Gather from the material every line that contains the string "charge".

▸ RECORD EXCERPTS:

----------------------------------------

Calculated properties

Crystal; Case; Method; Mean Mg charge state from Bader partitioning, positive for electron loss [e]; Mean Zr charge state from Bader partitioning, positive for electron loss [e]; Mean O charge state from Bader partitioning, positive for electron loss [e]
ZrO2:Mg (3.12 cat%) in the monoclinic P21/c phase with compensating V_O on 1.56% of sites; film constrained in plane to the (111) net of the polar phase, biaxially strained by +2%, own lowest-energy orientation, alloy modeled by one Zr31MgO63 SQS; r²SCAN+rVV10; 1.77; 2.67; -1.34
Calculated properties

[r2SCAN+rVV10] amorphous SiO₂ surface bearing 4.1 OH groups per nm², reaction Mo(CO)6 → Mo(CO)5* + CO at a full inhibitor layer of bis(dimethylamino)dimethylsilane (bound by SiMe2(NMe2)2 + H* → SiC4H12N* + C2H7N; 2.1 per nm²), lateral cell area: 1.45 nm² (remark: one patch of a glass that a learned potential made; the slab has a lower form): Bader charge of the reacting O atom at the transition state = -1.46 e, Bader charge of the reacting Mo atom at the transition state = 1.43 e, Bader charge of the reacting C atom at the transition state = 1.14 e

----------------------------------------

▸ PROBLEM SOLUTION:
Crystal; Case; Method; Mean Mg charge state from Bader partitioning, positive for electron loss [e]; Mean Zr charge state from Bader partitioning, positive for electron loss [e]; Mean O charge state from Bader partitioning, positive for electron loss [e]
[r2SCAN+rVV10] amorphous SiO₂ surface bearing 4.1 OH groups per nm², reaction Mo(CO)6 → Mo(CO)5* + CO at a full inhibitor layer of bis(dimethylamino)dimethylsilane (bound by SiMe2(NMe2)2 + H* → SiC4H12N* + C2H7N; 2.1 per nm²), lateral cell area: 1.45 nm² (remark: one patch of a glass that a learned potential made; the slab has a lower form): Bader charge of the reacting O atom at the transition state = -1.46 e, Bader charge of the reacting Mo atom at the transition state = 1.43 e, Bader charge of the reacting C atom at the transition state = 1.14 e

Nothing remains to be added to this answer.